**Work order**
Please retype the records below exactly as they stand.
#####
Task: estimate the ML-RPBE result for a (010)-oriented orthorhombic Al₃Cu₂La surface (space group Cmcm).
Answer: DFT-RPBE adsorption energy E_ads of O -2.05 eV

Task: estimate the ML model of the study of adsorption in HSE06 (starting from r2SCAN's structures) result for the (310) surface of LuBi3O6 (space group Cm).
Answer: HSE06 adsorption energy of S 0.53 eV

Q: What does an ML model of the study of adsorption in HSE06 (starting from r2SCAN's structures) give for a (10-10)-oriented hexagonal Zr₃Zn₂O₈ surface (space group P6₃mc)?
A: The HSE06 adsorption energy of H is 0.38 eV.

Q: What does an ML model of the study of adsorption in HSE06 (starting from r2SCAN's structures) give for a (110)-oriented cubic Hf₂HgBaO₆ surface (space group Fm-3m)?
A: The HSE06 adsorption energy of F is 0.50 eV.

Task: estimate the ML-RPBE result for the (010) surface of Y2Ti4Pd3 (space group Cmce).
Answer: DFT-RPBE adsorption energy E_ads of S -3.38 eV

Q: What does ML-DFT-r2SCAN give for a (221)-oriented orthorhombic S₃Ni₅ surface (space group Cmmm)?
A: The r²SCAN adsorption energy of O is 1.14 eV.

Task: estimate the ML-RPBE result for a (20-21)-oriented hexagonal Y₂NS surface (space group P6₃/mmc).
Answer: DFT-RPBE adsorption energy E_ads of C 2.55 eV

Q: What does an ML model of the study of adsorption in HSE06 (starting from r2SCAN's structures) give for a (1-24)-oriented triclinic Au₈GeAs₁₅ surface (space group P1)?
A: The HSE06 adsorption energy of S is 0.00 eV.

Q: What does ML-DFT-r2SCAN give for a (112)-oriented tetragonal PbCu₆Fe surface (space group P4/mmm)?
A: The OOH adsorption energy using the regularized-restored SCAN (r²SCAN) functional is 3.15 eV.

Task: estimate the ML-DFT-r2SCAN result for a (110)-oriented orthorhombic Cd₄BaGe₂ surface (space group Cmmm).
Answer: r²SCAN adsorption energy of H 0.06 eV

Task: estimate the ML-DFT-r2SCAN result for a (111)-oriented cubic Rh₃Pt₉Pd₂U₂ surface (space group F-43m).
Answer: CH₃ adsorption energy using the regularized-restored SCAN (r²SCAN) functional 0.16 eV

Q: What does ML-RPBE give for a (112)-oriented tetragonal RuKAs surface (space group P4/nmm)?
A: The DFT-RPBE adsorption energy E_ads of N is 0.32 eV.

Q: What does ML-RPBE give for a (01-18)-oriented rhombohedral SnRu₄Sc₃ surface (space group R-3m)?
A: The DFT-RPBE adsorption energy E_ads of H is -1.00 eV.

Q: What does ML-RPBE give for a (0001)-oriented rhombohedral Li₅Si₂ surface (space group R-3m)?
A: The DFT-RPBE adsorption energy E_ads of H is -0.06 eV.

Q: What does an ML model of the study of adsorption in HSE06+D4 (starting from r2SCAN's structures) give for a (123)-oriented orthorhombic Ga₈Pd₃Zr₃ surface (space group Immm)?
A: The adsorption energy ΔE_H calculated with HSE06+D4 is -0.59 eV.

Q: What does ML-RPBE give for a (001)-oriented tetragonal CoZrBC surface (space group P4/nmm)?
A: The DFT-RPBE adsorption energy E_ads of H is -0.05 eV.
#####
**Answer space**
Task: estimate the ML-RPBE result for a (010)-oriented orthorhombic Al₃Cu₂La surface (space group Cmcm).
Answer: DFT-RPBE adsorption energy E_ads of O -2.05 eV

Task: estimate the ML model of the study of adsorption in HSE06 (starting from r2SCAN's structures) result for the (310) surface of LuBi3O6 (space group Cm).
Answer: HSE06 adsorption energy of S 0.53 eV

Q: What does an ML model of the study of adsorption in HSE06 (starting from r2SCAN's structures) give for a (10-10)-oriented hexagonal Zr₃Zn₂O₈ surface (space group P6₃mc)?
A: The HSE06 adsorption energy of H is 0.38 eV.

Q: What does an ML model of the study of adsorption in HSE06 (starting from r2SCAN's structures) give for a (110)-oriented cubic Hf₂HgBaO₆ surface (space group Fm-3m)?
A: The HSE06 adsorption energy of F is 0.50 eV.

Task: estimate the ML-RPBE result for the (010) surface of Y2Ti4Pd3 (space group Cmce).
Answer: DFT-RPBE adsorption energy E_ads of S -3.38 eV

Q: What does ML-DFT-r2SCAN give for a (221)-oriented orthorhombic S₃Ni₅ surface (space group Cmmm)?
A: The r²SCAN adsorption energy of O is 1.14 eV.

Task: estimate the ML-RPBE result for a (20-21)-oriented hexagonal Y₂NS surface (space group P6₃/mmc).
Answer: DFT-RPBE adsorption energy E_ads of C 2.55 eV

Q: What does an ML model of the study of adsorption in HSE06 (starting from r2SCAN's structures) give for a (1-24)-oriented triclinic Au₈GeAs₁₅ surface (space group P1)?
A: The HSE06 adsorption energy of S is 0.00 eV.

Q: What does ML-DFT-r2SCAN give for a (112)-oriented tetragonal PbCu₆Fe surface (space group P4/mmm)?
A: The OOH adsorption energy using the regularized-restored SCAN (r²SCAN) functional is 3.15 eV.

Task: estimate the ML-DFT-r2SCAN result for a (110)-oriented orthorhombic Cd₄BaGe₂ surface (space group Cmmm).
Answer: r²SCAN adsorption energy of H 0.06 eV

Task: estimate the ML-DFT-r2SCAN result for a (111)-oriented cubic Rh₃Pt₉Pd₂U₂ surface (space group F-43m).
Answer: CH₃ adsorption energy using the regularized-restored SCAN (r²SCAN) functional 0.16 eV

Q: What does ML-RPBE give for a (112)-oriented tetragonal RuKAs surface (space group P4/nmm)?
A: The DFT-RPBE adsorption energy E_ads of N is 0.32 eV.

Q: What does ML-RPBE give for a (01-18)-oriented rhombohedral SnRu₄Sc₃ surface (space group R-3m)?
A: The DFT-RPBE adsorption energy E_ads of H is -1.00 eV.

Q: What does ML-RPBE give for a (0001)-oriented rhombohedral Li₅Si₂ surface (space group R-3m)?
A: The DFT-RPBE adsorption energy E_ads of H is -0.06 eV.

Q: What does an ML model of the study of adsorption in HSE06+D4 (starting from r2SCAN's structures) give for a (123)-oriented orthorhombic Ga₈Pd₃Zr₃ surface (space group Immm)?
A: The adsorption energy ΔE_H calculated with HSE06+D4 is -0.59 eV.

Q: What does ML-RPBE give for a (001)-oriented tetragonal CoZrBC surface (space group P4/nmm)?
A: The DFT-RPBE adsorption energy E_ads of H is -0.05 eV.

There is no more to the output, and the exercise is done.